**What this task involves**
Beginning with the first line, transcribe the entries below exactly through the line containing "m-HfO2 & - &", inclusive.

**Dataset content**
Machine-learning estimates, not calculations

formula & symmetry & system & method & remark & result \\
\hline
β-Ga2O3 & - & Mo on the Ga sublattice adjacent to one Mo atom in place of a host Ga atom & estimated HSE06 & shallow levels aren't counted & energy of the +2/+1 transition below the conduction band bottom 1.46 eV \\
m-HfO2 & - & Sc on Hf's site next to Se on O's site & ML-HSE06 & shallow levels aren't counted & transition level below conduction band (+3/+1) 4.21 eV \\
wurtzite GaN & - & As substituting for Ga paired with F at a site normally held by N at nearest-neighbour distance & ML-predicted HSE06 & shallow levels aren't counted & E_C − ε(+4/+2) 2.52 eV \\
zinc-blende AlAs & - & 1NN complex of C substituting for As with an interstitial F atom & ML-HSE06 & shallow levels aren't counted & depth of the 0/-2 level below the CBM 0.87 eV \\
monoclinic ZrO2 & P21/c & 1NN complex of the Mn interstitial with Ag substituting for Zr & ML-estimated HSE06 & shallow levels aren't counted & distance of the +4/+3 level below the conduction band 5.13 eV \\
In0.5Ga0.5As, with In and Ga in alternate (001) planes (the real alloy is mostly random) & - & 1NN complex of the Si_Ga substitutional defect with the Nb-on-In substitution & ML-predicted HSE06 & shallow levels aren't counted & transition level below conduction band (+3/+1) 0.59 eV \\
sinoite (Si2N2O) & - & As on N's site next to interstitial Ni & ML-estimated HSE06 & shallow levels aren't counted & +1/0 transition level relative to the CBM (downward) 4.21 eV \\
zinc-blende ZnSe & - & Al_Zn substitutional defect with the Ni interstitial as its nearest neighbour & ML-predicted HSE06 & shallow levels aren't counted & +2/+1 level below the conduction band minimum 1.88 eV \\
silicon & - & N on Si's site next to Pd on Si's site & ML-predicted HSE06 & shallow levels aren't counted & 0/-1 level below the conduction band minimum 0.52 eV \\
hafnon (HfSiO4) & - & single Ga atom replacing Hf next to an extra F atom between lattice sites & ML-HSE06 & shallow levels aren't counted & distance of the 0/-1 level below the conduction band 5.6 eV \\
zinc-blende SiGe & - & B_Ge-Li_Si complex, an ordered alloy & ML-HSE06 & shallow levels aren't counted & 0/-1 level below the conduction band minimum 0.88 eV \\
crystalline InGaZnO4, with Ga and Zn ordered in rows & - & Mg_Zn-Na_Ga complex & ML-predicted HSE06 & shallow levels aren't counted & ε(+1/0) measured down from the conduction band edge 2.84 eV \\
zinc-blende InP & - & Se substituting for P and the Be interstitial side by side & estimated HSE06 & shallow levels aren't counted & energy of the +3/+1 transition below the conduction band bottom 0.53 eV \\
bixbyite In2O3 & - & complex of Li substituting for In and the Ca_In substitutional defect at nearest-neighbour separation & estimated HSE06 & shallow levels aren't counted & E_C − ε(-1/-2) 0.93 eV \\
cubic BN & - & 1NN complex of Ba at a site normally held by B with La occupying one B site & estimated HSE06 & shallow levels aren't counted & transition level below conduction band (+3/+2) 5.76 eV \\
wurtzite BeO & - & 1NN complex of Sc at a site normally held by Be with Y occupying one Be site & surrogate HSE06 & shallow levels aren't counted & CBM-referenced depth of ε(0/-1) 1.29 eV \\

**Finished exercise**
Machine-learning estimates, not calculations

formula & symmetry & system & method & remark & result \\
\hline
β-Ga2O3 & - & Mo on the Ga sublattice adjacent to one Mo atom in place of a host Ga atom & estimated HSE06 & shallow levels aren't counted & energy of the +2/+1 transition below the conduction band bottom 1.46 eV \\
m-HfO2 & - & Sc on Hf's site next to Se on O's site & ML-HSE06 & shallow levels aren't counted & transition level below conduction band (+3/+1) 4.21 eV \\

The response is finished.